# WORK INSTRUCTIONS:
Print the listing below exactly.

# WORKING DATA:
============================================================
Estimates from a network trained on simulations for known or invented materials (not simulated directly):

| crystal | space group | theory | bulk elastic modulus [GPa] |
|---|---|---|---|
| Fr2YbF4 | I4/mmm | ML-r²SCAN | 36 |
| Y4BiTe4 | P-3m1 | ML-r2SCAN+rVV10 | 35 |
| LaNiPdSn2 | P4/nmm | ML-r²SCAN | 103 |
| NaZn2AlTe4 | I-4 | ML-r2SCAN+rVV10 | 41 |
| Pd3Te8 | R-3 | ML-r2SCAN+rVV10 | 67 |
| La3Sm3Al2Ga8Bi2 | C2/m | ML-r²SCAN | 68 |
| AgPt2S4 | P2/m | ML-r²SCAN | 84 |
| KAl2Ti2NbO10 | Amm2 | ML-r²SCAN | 130 |
| BaY4Se5 | C2/m | ML-r2SCAN+rVV10 | 72 |
| Co8Si15Pt4Rh5 | I4/mmm | ML-r²SCAN | 223 |
| KLi6IrO6 | R-3m | ML-r²SCAN | 93 |
| Mg4RhPdSi2 | P-6m2 | ML-r²SCAN | 98 |
| MnInTi5TaO16 | P2 | ML-r2SCAN+U | 206 |
| Zr2Ti4NbAgAs4 | I4mm | ML-r²SCAN | 143 |
| YAl23GeSi5O48 | Pm | ML-r²SCAN | 194 |
| Al4Cu3Pd | Pmm2 | ML-r²SCAN | 130 |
Predictions of a model fitted to DFT for real and hypothetical materials (not simulated directly).

C4H10Cu2I2N2 (space group C2/c), (111) surface
functional: ML-r²SCAN+rVV10
E_surf: 0.17 J/m²

rhombohedral Nb8GaSb(01-18) surface (space group R-3m)
functional: ML-DFT-r2SCAN
E_surf: 2.05 J/m²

crystal  space group  system  functional  result
ordered Ti3Sn1.2Ge1.8Pt2  Pca2_1  -  ML-DFT-r2SCAN  ε_2 at 633 nm 24.7
CsRbTiTe2S  Pna2_1  -  ML-r²SCAN + SOC  band gap E_g including spin-orbit coupling (r2SCAN) 1.04 eV
LaRu2Sn2 intermetallic  I4/mmm  -  ML-DFT-r2SCAN  ε″ (interband, 1.25 eV) 17.3
Ba2ZnNiO5 (barium zinc nickel oxide)  Pmc2_1  -  ML-r²SCAN+U  separation of the two highest valence bands in the VBM spin channel 0.005 eV
K8As2Po  Immm  -  ML-r²SCAN+rVV10  average sound velocity 1.97 km/s
CsGaSe2 (cesium gallium selenide)  C2/c  Zn substitutional on Ga (Zn_Ga)  ML-r²SCAN, against HSE06's band edges  distance of the deepest charge transition level from the closer band edge 0.99 eV
Co2NbMoTe6 (cobalt niobium molybdenum telluride)  R3m  -  ML-r²SCAN+rVV10  spin polarization ratio at the Fermi energy (absolute value) 2.2 %
Y5Nb2As7 (yttrium niobium arsenide)  Ama2  -  ML-r²SCAN+rVV10  ratio of bulk to shear moduli (K/G) 1.61
monoclinic Hf2Te(100)/tetragonal TaO2(110) junction  -  -  ML-r²SCAN+rVV10  contact potential difference 0.03 eV
WMo3Se4S4  P3m1  -  ML-DFT-r2SCAN  largest electromechanical coupling k_t² 0.06 %
Cs3Nb2PH6O12  P21  -  ML-r²SCAN shifted to the HSE06 gap  n (E ∥ c, λ = 589 nm) 1.70
Eu3Sb5O12  I-43m  -  ML-DFT-r2SCAN  predicted derivative of the band gap with respect to ln V -0.90 eV
Ca6Au5Sn  Immm  -  ML-DFT-r2SCAN  ε″ (interband, 2 eV) 5.38
BiTaO4 (bismuth tantalum oxide)  P-42_1m  -  ML-r²SCAN, of the electrons alone, at long wavelengths  refractive index (RI) 2.38
NpYGe  I4/mmm  -  ML-DFT-r2SCAN  width of the energy range where the principal components of Re ε differ in sign 0.000 eV
Y5Co2Ga2 intermetallic  Cmme  -  ML-DFT-r2SCAN  volume magnetization μ_0M 0.018 T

an ML model of a dielectric-dependent hybrid with spin–orbit coupling predicts that the junction between LaGaO₃ and KTaₓSb₁₋ₓO₃ (x = 0.5) on a (001) PrScO₃ substrate (remark: this method failed a lab check) has a conduction band offset E_c(KTa₀.₅Sb₀.₅O₃) − E_c(LaGaO₃) of -0.91 eV.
Neural-network predictions for materials that may not exist (not first-principles results)

ML-r2SCAN gives MgRuPtSn (space group F-43m) an ω<sub>p</sub> of 4.31 eV.
ML-HSE06 predicts that barium aluminum telluride (Ba<sub>5</sub>Al<sub>8</sub>Te<sub>17</sub>) (space group Cm, #8) has an estimated bandgap energy of 2.24 eV.
ML-HSE06 predicts that the (010) surface of calcium hafnium oxide (Ca<sub>3</sub>Hf<sub>2</sub>O<sub>7</sub>) (space group Cmc2<sub>1</sub>, #36) (from the bulk band edges) has an ionization energy of 6.58 eV.
ML-r2SCAN+rVV10 predicts that NbO<sub>5</sub>As (space group C2/c, #15) has an electron effective mass of 1.26 m_0.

# A fitted model's guesses (not calculations)

ML-r2SCAN predicts that Sc6Sb21C7 (space group #69) has a plasma frequency of 2.8 eV.

ML-r2SCAN predicts that FeCuGa4 (space group #12) has a plasma frequency of 3.5 eV.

# Learned estimates of DFT results for real and hypothetical materials (not calculations)

When Ni3Pt2H [R3m] is calculated with ML-r²SCAN, the plasma energy is 5.78 eV.
We ran ML-r2SCAN+rVV10 on SrZnSb₄ [Pm, no. 6] and found that its plasma energy is 1.37 eV.
We ran ML-r²SCAN on Mg₈Al₁₅B₁₈ [Cmmm, no. 65] and found that its plasma energy is 4.08 eV.
We ran ML-r²SCAN on Lu2ScAl3Pd3Ru3 [P1] and found that its plasma energy is 3.19 eV.
When ordered La₃In₁.₅Al₀.₅ [P2₁/m, no. 11] is calculated with ML-r²SCAN, the plasma energy is 1.45 eV.
We ran ML-r2SCAN+rVV10 on Li₃La₄Sn₁₅Se₁₆ [P2/c, no. 13] and found that its plasma energy is 1.92 eV.
When Hf₇GeAsS₂ [Imm2, no. 44] is calculated with ML-r²SCAN, the plasma energy is 2.67 eV.
We ran ML-r²SCAN on Sr₆La₆AlGa₅ [Imm2, no. 44] and found that its plasma energy is 1.29 eV.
============================================================
# REPLY TO THE TASK:
Estimates from a network trained on simulations for known or invented materials (not simulated directly):

| crystal | space group | theory | bulk elastic modulus [GPa] |
|---|---|---|---|
| Fr2YbF4 | I4/mmm | ML-r²SCAN | 36 |
| Y4BiTe4 | P-3m1 | ML-r2SCAN+rVV10 | 35 |
| LaNiPdSn2 | P4/nmm | ML-r²SCAN | 103 |
| NaZn2AlTe4 | I-4 | ML-r2SCAN+rVV10 | 41 |
| Pd3Te8 | R-3 | ML-r2SCAN+rVV10 | 67 |
| La3Sm3Al2Ga8Bi2 | C2/m | ML-r²SCAN | 68 |
| AgPt2S4 | P2/m | ML-r²SCAN | 84 |
| KAl2Ti2NbO10 | Amm2 | ML-r²SCAN | 130 |
| BaY4Se5 | C2/m | ML-r2SCAN+rVV10 | 72 |
| Co8Si15Pt4Rh5 | I4/mmm | ML-r²SCAN | 223 |
| KLi6IrO6 | R-3m | ML-r²SCAN | 93 |
| Mg4RhPdSi2 | P-6m2 | ML-r²SCAN | 98 |
| MnInTi5TaO16 | P2 | ML-r2SCAN+U | 206 |
| Zr2Ti4NbAgAs4 | I4mm | ML-r²SCAN | 143 |
| YAl23GeSi5O48 | Pm | ML-r²SCAN | 194 |
| Al4Cu3Pd | Pmm2 | ML-r²SCAN | 130 |
Predictions of a model fitted to DFT for real and hypothetical materials (not simulated directly).

C4H10Cu2I2N2 (space group C2/c), (111) surface
functional: ML-r²SCAN+rVV10
E_surf: 0.17 J/m²

rhombohedral Nb8GaSb(01-18) surface (space group R-3m)
functional: ML-DFT-r2SCAN
E_surf: 2.05 J/m²

crystal  space group  system  functional  result
ordered Ti3Sn1.2Ge1.8Pt2  Pca2_1  -  ML-DFT-r2SCAN  ε_2 at 633 nm 24.7
CsRbTiTe2S  Pna2_1  -  ML-r²SCAN + SOC  band gap E_g including spin-orbit coupling (r2SCAN) 1.04 eV
LaRu2Sn2 intermetallic  I4/mmm  -  ML-DFT-r2SCAN  ε″ (interband, 1.25 eV) 17.3
Ba2ZnNiO5 (barium zinc nickel oxide)  Pmc2_1  -  ML-r²SCAN+U  separation of the two highest valence bands in the VBM spin channel 0.005 eV
K8As2Po  Immm  -  ML-r²SCAN+rVV10  average sound velocity 1.97 km/s
CsGaSe2 (cesium gallium selenide)  C2/c  Zn substitutional on Ga (Zn_Ga)  ML-r²SCAN, against HSE06's band edges  distance of the deepest charge transition level from the closer band edge 0.99 eV
Co2NbMoTe6 (cobalt niobium molybdenum telluride)  R3m  -  ML-r²SCAN+rVV10  spin polarization ratio at the Fermi energy (absolute value) 2.2 %
Y5Nb2As7 (yttrium niobium arsenide)  Ama2  -  ML-r²SCAN+rVV10  ratio of bulk to shear moduli (K/G) 1.61
monoclinic Hf2Te(100)/tetragonal TaO2(110) junction  -  -  ML-r²SCAN+rVV10  contact potential difference 0.03 eV
WMo3Se4S4  P3m1  -  ML-DFT-r2SCAN  largest electromechanical coupling k_t² 0.06 %
Cs3Nb2PH6O12  P21  -  ML-r²SCAN shifted to the HSE06 gap  n (E ∥ c, λ = 589 nm) 1.70
Eu3Sb5O12  I-43m  -  ML-DFT-r2SCAN  predicted derivative of the band gap with respect to ln V -0.90 eV
Ca6Au5Sn  Immm  -  ML-DFT-r2SCAN  ε″ (interband, 2 eV) 5.38
BiTaO4 (bismuth tantalum oxide)  P-42_1m  -  ML-r²SCAN, of the electrons alone, at long wavelengths  refractive index (RI) 2.38
NpYGe  I4/mmm  -  ML-DFT-r2SCAN  width of the energy range where the principal components of Re ε differ in sign 0.000 eV
Y5Co2Ga2 intermetallic  Cmme  -  ML-DFT-r2SCAN  volume magnetization μ_0M 0.018 T

an ML model of a dielectric-dependent hybrid with spin–orbit coupling predicts that the junction between LaGaO₃ and KTaₓSb₁₋ₓO₃ (x = 0.5) on a (001) PrScO₃ substrate (remark: this method failed a lab check) has a conduction band offset E_c(KTa₀.₅Sb₀.₅O₃) − E_c(LaGaO₃) of -0.91 eV.
Neural-network predictions for materials that may not exist (not first-principles results)

ML-r2SCAN gives MgRuPtSn (space group F-43m) an ω<sub>p</sub> of 4.31 eV.
ML-HSE06 predicts that barium aluminum telluride (Ba<sub>5</sub>Al<sub>8</sub>Te<sub>17</sub>) (space group Cm, #8) has an estimated bandgap energy of 2.24 eV.
ML-HSE06 predicts that the (010) surface of calcium hafnium oxide (Ca<sub>3</sub>Hf<sub>2</sub>O<sub>7</sub>) (space group Cmc2<sub>1</sub>, #36) (from the bulk band edges) has an ionization energy of 6.58 eV.
ML-r2SCAN+rVV10 predicts that NbO<sub>5</sub>As (space group C2/c, #15) has an electron effective mass of 1.26 m_0.

# A fitted model's guesses (not calculations)

ML-r2SCAN predicts that Sc6Sb21C7 (space group #69) has a plasma frequency of 2.8 eV.

ML-r2SCAN predicts that FeCuGa4 (space group #12) has a plasma frequency of 3.5 eV.

# Learned estimates of DFT results for real and hypothetical materials (not calculations)

When Ni3Pt2H [R3m] is calculated with ML-r²SCAN, the plasma energy is 5.78 eV.
We ran ML-r2SCAN+rVV10 on SrZnSb₄ [Pm, no. 6] and found that its plasma energy is 1.37 eV.
We ran ML-r²SCAN on Mg₈Al₁₅B₁₈ [Cmmm, no. 65] and found that its plasma energy is 4.08 eV.
We ran ML-r²SCAN on Lu2ScAl3Pd3Ru3 [P1] and found that its plasma energy is 3.19 eV.
When ordered La₃In₁.₅Al₀.₅ [P2₁/m, no. 11] is calculated with ML-r²SCAN, the plasma energy is 1.45 eV.
We ran ML-r2SCAN+rVV10 on Li₃La₄Sn₁₅Se₁₆ [P2/c, no. 13] and found that its plasma energy is 1.92 eV.
When Hf₇GeAsS₂ [Imm2, no. 44] is calculated with ML-r²SCAN, the plasma energy is 2.67 eV.
We ran ML-r²SCAN on Sr₆La₆AlGa₅ [Imm2, no. 44] and found that its plasma energy is 1.29 eV.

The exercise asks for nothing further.